▸ Work item
Could you print each of the records below exactly?
===== Extracted material
DFT results

Crystal; Symmetry; Case; Method; Remark; Result
an adlayer of SiH on Ru(10-11); -; 0.93 nm² cell; optB88-vdW//rev-vdW-DF2; -; "mean formation energy per adsorbate (1.1 per nm², against SiH4(g) and H2(g)) -2.24 eV; mean formation energy per adsorbate (4.3 per nm², against SiH4(g) and H2(g)) -2.18 eV; mean formation energy per adsorbate (7.6 per nm², against SiH4(g) and H2(g)) -2.06 eV; mean formation energy per adsorbate (8.6 per nm², against SiH4(g) and H2(g)) -1.95 eV; mean formation energy per adsorbate (9.7 per nm², against SiH4(g) and H2(g)) -1.90 eV; mean formation energy per adsorbate (11.9 per nm², against SiH4(g) and H2(g)) -1.70 eV"
WC (tungsten monocarbide); P-6m2; isolated [10-10] wire in vacuum, 0.83 nm in diameter,, wire stoichiometry W13C13, 26 atoms in the 1D unit cell; PBEsol on rescaled r2SCAN geometries; this method missed its lab check on elements' work functions; work function 4.47 eV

| compound | symmetry | case | experiment | functional | result |
|---|---|---|---|---|---|
| PtAg₃Cu₄ | #25 | - | - | PET-OMat-S (machine-learned potential) | volume 14.5 Å³ per atom |
| ZnTe | P6422 | at 4 GPa | ZnTe (F-43m) at ambient pressure: band gap 2.3 eV (300 K); ZnTe (phase not stated) at ambient pressure: hole mass 0.6 m_e (directional geometric average mass) | HSE06 | theoretical smallest direct gap 1.668 eV; hole mass (harmonic mean over directions) 0.295 m_e |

Fe2O18Se6Zn3 in P21/c was studied in r²SCAN+U, where its C11 equals 129 GPa, its C12 equals 33.2 GPa, its C13 equals 45.3 GPa, its C22 equals 71.3 GPa, its C23 equals 33.5 GPa and its C33 equals 78.5 GPa.
La6PdGa2 in P-62m was studied in DFT-r2SCAN, where its C11 equals 65.6 GPa, its C12 equals 47.6 GPa, its C13 equals 34.4 GPa, its C33 equals 74.7 GPa and its C44 equals 25.8 GPa.
Pt6SnZn in P4/mmm was studied in DFT-r2SCAN, where its C11 equals 305 GPa, its C12 equals 192 GPa, its C13 equals 189 GPa, its C33 equals 297 GPa, its C44 equals 87.6 GPa and its C66 equals 90.4 GPa.
alpha-hafnium diantimonide was studied in DFT-r2SCAN, where its C11 equals 157 GPa, its C12 equals 55.4 GPa, its C13 equals 56.3 GPa, its C22 equals 156 GPa, its C23 equals 61.2 GPa and its C33 equals 142 GPa.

Simulation summary

Mo3WSe8, sheet / DFT (PBEsol) (remark: doubtful: the cell and its end members may not have kept one structure) / ΔE_mix vs. isostructural 2D MoSe₂ and 2D WSe₂: -1.253 meV per atom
==========
▸ Result of the exercise
DFT results

Crystal; Symmetry; Case; Method; Remark; Result
an adlayer of SiH on Ru(10-11); -; 0.93 nm² cell; optB88-vdW//rev-vdW-DF2; -; "mean formation energy per adsorbate (1.1 per nm², against SiH4(g) and H2(g)) -2.24 eV; mean formation energy per adsorbate (4.3 per nm², against SiH4(g) and H2(g)) -2.18 eV; mean formation energy per adsorbate (7.6 per nm², against SiH4(g) and H2(g)) -2.06 eV; mean formation energy per adsorbate (8.6 per nm², against SiH4(g) and H2(g)) -1.95 eV; mean formation energy per adsorbate (9.7 per nm², against SiH4(g) and H2(g)) -1.90 eV; mean formation energy per adsorbate (11.9 per nm², against SiH4(g) and H2(g)) -1.70 eV"
WC (tungsten monocarbide); P-6m2; isolated [10-10] wire in vacuum, 0.83 nm in diameter,, wire stoichiometry W13C13, 26 atoms in the 1D unit cell; PBEsol on rescaled r2SCAN geometries; this method missed its lab check on elements' work functions; work function 4.47 eV

| compound | symmetry | case | experiment | functional | result |
|---|---|---|---|---|---|
| PtAg₃Cu₄ | #25 | - | - | PET-OMat-S (machine-learned potential) | volume 14.5 Å³ per atom |
| ZnTe | P6422 | at 4 GPa | ZnTe (F-43m) at ambient pressure: band gap 2.3 eV (300 K); ZnTe (phase not stated) at ambient pressure: hole mass 0.6 m_e (directional geometric average mass) | HSE06 | theoretical smallest direct gap 1.668 eV; hole mass (harmonic mean over directions) 0.295 m_e |

Fe2O18Se6Zn3 in P21/c was studied in r²SCAN+U, where its C11 equals 129 GPa, its C12 equals 33.2 GPa, its C13 equals 45.3 GPa, its C22 equals 71.3 GPa, its C23 equals 33.5 GPa and its C33 equals 78.5 GPa.
La6PdGa2 in P-62m was studied in DFT-r2SCAN, where its C11 equals 65.6 GPa, its C12 equals 47.6 GPa, its C13 equals 34.4 GPa, its C33 equals 74.7 GPa and its C44 equals 25.8 GPa.
Pt6SnZn in P4/mmm was studied in DFT-r2SCAN, where its C11 equals 305 GPa, its C12 equals 192 GPa, its C13 equals 189 GPa, its C33 equals 297 GPa, its C44 equals 87.6 GPa and its C66 equals 90.4 GPa.
alpha-hafnium diantimonide was studied in DFT-r2SCAN, where its C11 equals 157 GPa, its C12 equals 55.4 GPa, its C13 equals 56.3 GPa, its C22 equals 156 GPa, its C23 equals 61.2 GPa and its C33 equals 142 GPa.

Simulation summary

Mo3WSe8, sheet / DFT (PBEsol) (remark: doubtful: the cell and its end members may not have kept one structure) / ΔE_mix vs. isostructural 2D MoSe₂ and 2D WSe₂: -1.253 meV per atom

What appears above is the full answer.